Report each line from the entries in which "band" can be found.

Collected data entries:
- Opening Delimiter -
When In6AlSb7 in R3m is calculated with evGW@r2SCAN (remark: doubtful: differences from other cells or methods may come from unequal k-meshes, smearings or other settings), the calculated band gap is 0.66 eV.
We ran r²SCAN on tetragonal Hf3Ga2 in P4/mbm (+1% biaxial strain in the (001) plane) and found that its unit-cell edge length a is 7.298 Å, its c-axis length is 3.600 Å, its density ρ is 11.69 g cm⁻³, its mean nearest-neighbour distance is 2.694 Å, its smallest first-neighbour distance of gallium is 2.547 Å and its distance from Ga to its farthest first-shell neighbor is 2.892 Å.
We ran HSE on Ta2MoOs in Fm-3m and found that its calculated band gap is 0.00 eV.
We ran GGA-PBEsol on tetragonal AgCrRh2 in P4/mmm and found that its volume is 13.7 Å³ per atom.
We ran SevenNet-0 (machine-learned potential) on hexagonal ZrNi2Ge in P63/mmc (+2.4% biaxial strain in the (0001) plane) and found that its total energy per atom referenced to zero strain is 11.88 meV/atom and its average in-plane stress (σxx + σyy)/2 (tensile > 0) is 5.343 GPa.
We ran vdW-DF2 on orthorhombic MgTiCdGa in Pmmm (-1.5% biaxial strain in the (010) plane, other dimensions held) and found that its mean density of states in a window of roughly ±0.2 eV centred on EF is 0.562 states/eV per atom, its mean carrier speed at the Fermi energy is 3.794 10⁵ m/s, its total energy per atom referenced to zero strain is 4.806 meV/atom and its average in-plane stress (σxx + σyy)/2 (tensile > 0) is -2.460 GPa.
When orthorhombic IrNi4 in Immm is calculated with vdW-DF-C09, the magnetic moment is 0.43 Bohr magnetons per atom.
We ran evGW0@r2SCAN on orthorhombic silver indium ditelluride in Pna21 and found that its median optical excitation energy is 4.056 eV.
- Closing Delimiter -
■ OUTPUT FOR THIS TASK
When In6AlSb7 in R3m is calculated with evGW@r2SCAN (remark: doubtful: differences from other cells or methods may come from unequal k-meshes, smearings or other settings), the calculated band gap is 0.66 eV.
We ran HSE on Ta2MoOs in Fm-3m and found that its calculated band gap is 0.00 eV.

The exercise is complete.